What needs to be done →
Copy out again, unchanged, the listing below from the line that has "lanthanum palladium gallium" through the line that has "Cr-Rh compound CrRh$_3$".
■ ■ ■
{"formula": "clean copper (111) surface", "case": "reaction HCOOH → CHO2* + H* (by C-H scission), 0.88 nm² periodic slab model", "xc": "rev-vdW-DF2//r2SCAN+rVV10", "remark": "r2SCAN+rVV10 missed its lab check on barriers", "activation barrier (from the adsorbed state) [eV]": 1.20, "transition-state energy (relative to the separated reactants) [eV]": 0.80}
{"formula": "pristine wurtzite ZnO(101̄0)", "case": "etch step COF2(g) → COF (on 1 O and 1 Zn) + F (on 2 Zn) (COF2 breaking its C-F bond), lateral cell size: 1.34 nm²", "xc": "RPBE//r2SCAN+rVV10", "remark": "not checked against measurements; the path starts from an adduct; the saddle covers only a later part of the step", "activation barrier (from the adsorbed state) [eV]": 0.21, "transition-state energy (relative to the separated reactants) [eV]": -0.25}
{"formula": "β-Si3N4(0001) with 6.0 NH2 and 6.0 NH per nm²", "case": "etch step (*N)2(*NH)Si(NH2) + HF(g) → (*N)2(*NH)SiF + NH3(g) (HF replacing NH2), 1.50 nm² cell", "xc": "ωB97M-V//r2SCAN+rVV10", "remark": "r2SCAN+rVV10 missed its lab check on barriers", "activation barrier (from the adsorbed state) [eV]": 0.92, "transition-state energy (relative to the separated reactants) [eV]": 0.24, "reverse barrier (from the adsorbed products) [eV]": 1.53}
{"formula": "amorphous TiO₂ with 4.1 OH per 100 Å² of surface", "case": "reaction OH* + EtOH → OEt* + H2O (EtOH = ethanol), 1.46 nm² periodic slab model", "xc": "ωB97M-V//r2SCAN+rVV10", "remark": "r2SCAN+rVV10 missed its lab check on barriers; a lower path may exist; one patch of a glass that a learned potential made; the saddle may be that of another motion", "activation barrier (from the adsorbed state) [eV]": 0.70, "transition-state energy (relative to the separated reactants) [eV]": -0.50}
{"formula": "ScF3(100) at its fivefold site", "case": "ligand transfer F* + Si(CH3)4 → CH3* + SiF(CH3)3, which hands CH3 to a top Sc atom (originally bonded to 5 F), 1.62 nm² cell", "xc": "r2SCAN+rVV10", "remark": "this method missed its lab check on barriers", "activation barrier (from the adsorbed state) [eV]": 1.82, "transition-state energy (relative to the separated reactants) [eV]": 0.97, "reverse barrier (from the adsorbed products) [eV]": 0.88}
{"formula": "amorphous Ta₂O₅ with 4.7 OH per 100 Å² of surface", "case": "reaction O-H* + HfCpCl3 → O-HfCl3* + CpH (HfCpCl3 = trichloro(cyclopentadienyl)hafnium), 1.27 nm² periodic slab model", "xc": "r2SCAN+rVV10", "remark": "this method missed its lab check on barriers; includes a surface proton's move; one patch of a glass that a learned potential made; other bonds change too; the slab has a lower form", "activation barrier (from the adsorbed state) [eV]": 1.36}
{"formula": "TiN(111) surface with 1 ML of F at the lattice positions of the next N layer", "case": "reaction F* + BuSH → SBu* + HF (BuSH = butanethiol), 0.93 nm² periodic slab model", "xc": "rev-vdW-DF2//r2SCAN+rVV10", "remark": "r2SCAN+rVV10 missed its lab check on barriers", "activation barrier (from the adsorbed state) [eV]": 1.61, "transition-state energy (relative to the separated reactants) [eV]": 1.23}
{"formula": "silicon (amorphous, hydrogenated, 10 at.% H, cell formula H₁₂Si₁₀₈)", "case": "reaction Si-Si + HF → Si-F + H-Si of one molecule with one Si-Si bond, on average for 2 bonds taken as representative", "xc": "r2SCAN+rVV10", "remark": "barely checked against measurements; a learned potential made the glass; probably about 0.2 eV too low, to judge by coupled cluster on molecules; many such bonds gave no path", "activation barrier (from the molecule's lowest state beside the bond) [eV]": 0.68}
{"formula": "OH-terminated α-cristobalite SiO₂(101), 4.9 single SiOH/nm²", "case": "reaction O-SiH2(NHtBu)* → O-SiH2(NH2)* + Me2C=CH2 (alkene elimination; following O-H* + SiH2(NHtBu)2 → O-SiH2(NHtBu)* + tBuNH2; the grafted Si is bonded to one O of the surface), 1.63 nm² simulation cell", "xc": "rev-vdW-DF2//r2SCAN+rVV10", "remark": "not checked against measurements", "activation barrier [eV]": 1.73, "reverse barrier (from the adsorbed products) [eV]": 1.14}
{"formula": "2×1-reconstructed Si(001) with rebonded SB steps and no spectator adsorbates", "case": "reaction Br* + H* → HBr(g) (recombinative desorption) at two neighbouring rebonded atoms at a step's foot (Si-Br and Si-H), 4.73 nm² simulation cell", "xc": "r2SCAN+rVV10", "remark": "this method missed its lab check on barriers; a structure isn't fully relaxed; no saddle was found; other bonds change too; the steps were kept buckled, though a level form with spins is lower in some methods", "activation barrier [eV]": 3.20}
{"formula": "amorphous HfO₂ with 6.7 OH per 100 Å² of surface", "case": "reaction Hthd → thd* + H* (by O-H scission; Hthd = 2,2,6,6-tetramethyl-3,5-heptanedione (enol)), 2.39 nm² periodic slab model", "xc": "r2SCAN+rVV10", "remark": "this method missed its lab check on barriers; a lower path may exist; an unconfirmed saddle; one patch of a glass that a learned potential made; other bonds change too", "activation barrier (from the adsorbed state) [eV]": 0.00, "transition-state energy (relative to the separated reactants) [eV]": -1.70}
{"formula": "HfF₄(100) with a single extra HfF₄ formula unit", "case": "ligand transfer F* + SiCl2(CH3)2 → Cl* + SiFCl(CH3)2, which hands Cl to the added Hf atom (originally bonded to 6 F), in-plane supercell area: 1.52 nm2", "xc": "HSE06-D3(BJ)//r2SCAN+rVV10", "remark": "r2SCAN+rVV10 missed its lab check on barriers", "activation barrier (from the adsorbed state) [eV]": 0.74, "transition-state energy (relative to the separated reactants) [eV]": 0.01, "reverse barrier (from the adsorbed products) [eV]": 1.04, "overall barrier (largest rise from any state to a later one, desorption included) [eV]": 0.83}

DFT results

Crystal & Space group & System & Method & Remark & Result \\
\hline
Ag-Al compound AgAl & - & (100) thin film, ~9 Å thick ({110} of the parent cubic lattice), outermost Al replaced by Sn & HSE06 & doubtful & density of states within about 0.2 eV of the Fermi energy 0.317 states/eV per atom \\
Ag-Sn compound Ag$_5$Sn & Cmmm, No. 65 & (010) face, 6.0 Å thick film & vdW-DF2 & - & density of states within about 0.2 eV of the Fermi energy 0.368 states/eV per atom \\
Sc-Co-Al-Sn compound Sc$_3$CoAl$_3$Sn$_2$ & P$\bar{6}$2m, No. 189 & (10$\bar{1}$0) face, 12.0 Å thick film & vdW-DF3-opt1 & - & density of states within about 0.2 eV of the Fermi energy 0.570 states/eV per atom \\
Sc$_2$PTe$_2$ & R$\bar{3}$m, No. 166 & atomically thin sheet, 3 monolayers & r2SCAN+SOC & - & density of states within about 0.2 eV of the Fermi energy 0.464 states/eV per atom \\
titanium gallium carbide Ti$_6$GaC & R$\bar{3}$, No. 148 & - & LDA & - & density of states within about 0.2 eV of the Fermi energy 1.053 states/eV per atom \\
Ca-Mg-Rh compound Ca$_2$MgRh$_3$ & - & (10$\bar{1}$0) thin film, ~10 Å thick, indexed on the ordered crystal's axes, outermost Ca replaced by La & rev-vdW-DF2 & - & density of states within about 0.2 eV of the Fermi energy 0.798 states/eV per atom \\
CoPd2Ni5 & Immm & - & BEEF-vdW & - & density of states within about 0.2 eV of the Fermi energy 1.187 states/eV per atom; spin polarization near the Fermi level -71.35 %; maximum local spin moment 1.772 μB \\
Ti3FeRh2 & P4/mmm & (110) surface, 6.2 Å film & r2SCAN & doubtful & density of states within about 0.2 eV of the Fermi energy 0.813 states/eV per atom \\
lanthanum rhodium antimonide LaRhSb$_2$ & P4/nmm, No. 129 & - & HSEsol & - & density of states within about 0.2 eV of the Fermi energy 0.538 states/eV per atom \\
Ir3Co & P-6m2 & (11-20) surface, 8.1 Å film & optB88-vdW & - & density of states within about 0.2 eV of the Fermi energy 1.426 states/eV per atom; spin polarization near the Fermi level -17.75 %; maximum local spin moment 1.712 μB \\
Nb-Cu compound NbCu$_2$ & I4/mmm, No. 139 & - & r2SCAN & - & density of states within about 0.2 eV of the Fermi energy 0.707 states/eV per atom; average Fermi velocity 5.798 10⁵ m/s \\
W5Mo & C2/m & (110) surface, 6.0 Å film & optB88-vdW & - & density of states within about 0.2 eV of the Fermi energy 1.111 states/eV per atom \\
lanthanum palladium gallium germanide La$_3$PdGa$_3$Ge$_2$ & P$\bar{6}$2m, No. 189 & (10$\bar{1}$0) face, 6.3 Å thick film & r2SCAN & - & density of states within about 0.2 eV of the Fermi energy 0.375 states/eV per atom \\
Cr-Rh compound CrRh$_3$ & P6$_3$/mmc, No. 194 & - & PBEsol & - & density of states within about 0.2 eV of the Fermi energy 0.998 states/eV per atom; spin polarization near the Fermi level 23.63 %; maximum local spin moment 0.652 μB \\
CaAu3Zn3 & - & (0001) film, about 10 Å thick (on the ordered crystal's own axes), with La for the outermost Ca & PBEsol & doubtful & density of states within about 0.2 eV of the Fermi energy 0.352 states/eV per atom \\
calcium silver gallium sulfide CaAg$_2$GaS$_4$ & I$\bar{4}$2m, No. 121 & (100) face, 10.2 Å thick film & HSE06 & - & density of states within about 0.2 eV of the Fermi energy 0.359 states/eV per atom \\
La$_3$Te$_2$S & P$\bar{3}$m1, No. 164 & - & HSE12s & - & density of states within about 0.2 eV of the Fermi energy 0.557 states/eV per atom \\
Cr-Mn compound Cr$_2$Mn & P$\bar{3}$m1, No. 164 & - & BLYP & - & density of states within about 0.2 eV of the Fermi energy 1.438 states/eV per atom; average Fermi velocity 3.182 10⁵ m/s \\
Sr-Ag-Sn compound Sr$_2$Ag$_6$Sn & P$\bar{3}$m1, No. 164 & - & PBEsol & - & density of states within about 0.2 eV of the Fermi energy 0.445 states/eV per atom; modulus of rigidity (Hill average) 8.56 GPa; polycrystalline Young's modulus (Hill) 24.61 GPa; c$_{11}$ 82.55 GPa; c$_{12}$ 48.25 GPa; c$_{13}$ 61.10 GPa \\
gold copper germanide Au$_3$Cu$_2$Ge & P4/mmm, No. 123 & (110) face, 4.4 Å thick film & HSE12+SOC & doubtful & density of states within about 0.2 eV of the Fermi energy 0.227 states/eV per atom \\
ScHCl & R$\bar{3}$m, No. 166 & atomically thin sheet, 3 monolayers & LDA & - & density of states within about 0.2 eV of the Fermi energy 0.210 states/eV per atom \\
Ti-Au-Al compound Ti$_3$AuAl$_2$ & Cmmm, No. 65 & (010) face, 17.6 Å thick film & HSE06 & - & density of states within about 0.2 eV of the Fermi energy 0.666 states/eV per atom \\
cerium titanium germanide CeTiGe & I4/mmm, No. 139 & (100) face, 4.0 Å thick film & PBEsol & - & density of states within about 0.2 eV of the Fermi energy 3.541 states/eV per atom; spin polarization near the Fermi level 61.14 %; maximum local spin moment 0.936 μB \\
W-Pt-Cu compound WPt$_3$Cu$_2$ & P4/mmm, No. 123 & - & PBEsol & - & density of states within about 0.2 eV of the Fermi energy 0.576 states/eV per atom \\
■ ■ ■
The answer →
lanthanum palladium gallium germanide La$_3$PdGa$_3$Ge$_2$ & P$\bar{6}$2m, No. 189 & (10$\bar{1}$0) face, 6.3 Å thick film & r2SCAN & - & density of states within about 0.2 eV of the Fermi energy 0.375 states/eV per atom \\
Cr-Rh compound CrRh$_3$ & P6$_3$/mmc, No. 194 & - & PBEsol & - & density of states within about 0.2 eV of the Fermi energy 0.998 states/eV per atom; spin polarization near the Fermi level 23.63 %; maximum local spin moment 0.652 μB \\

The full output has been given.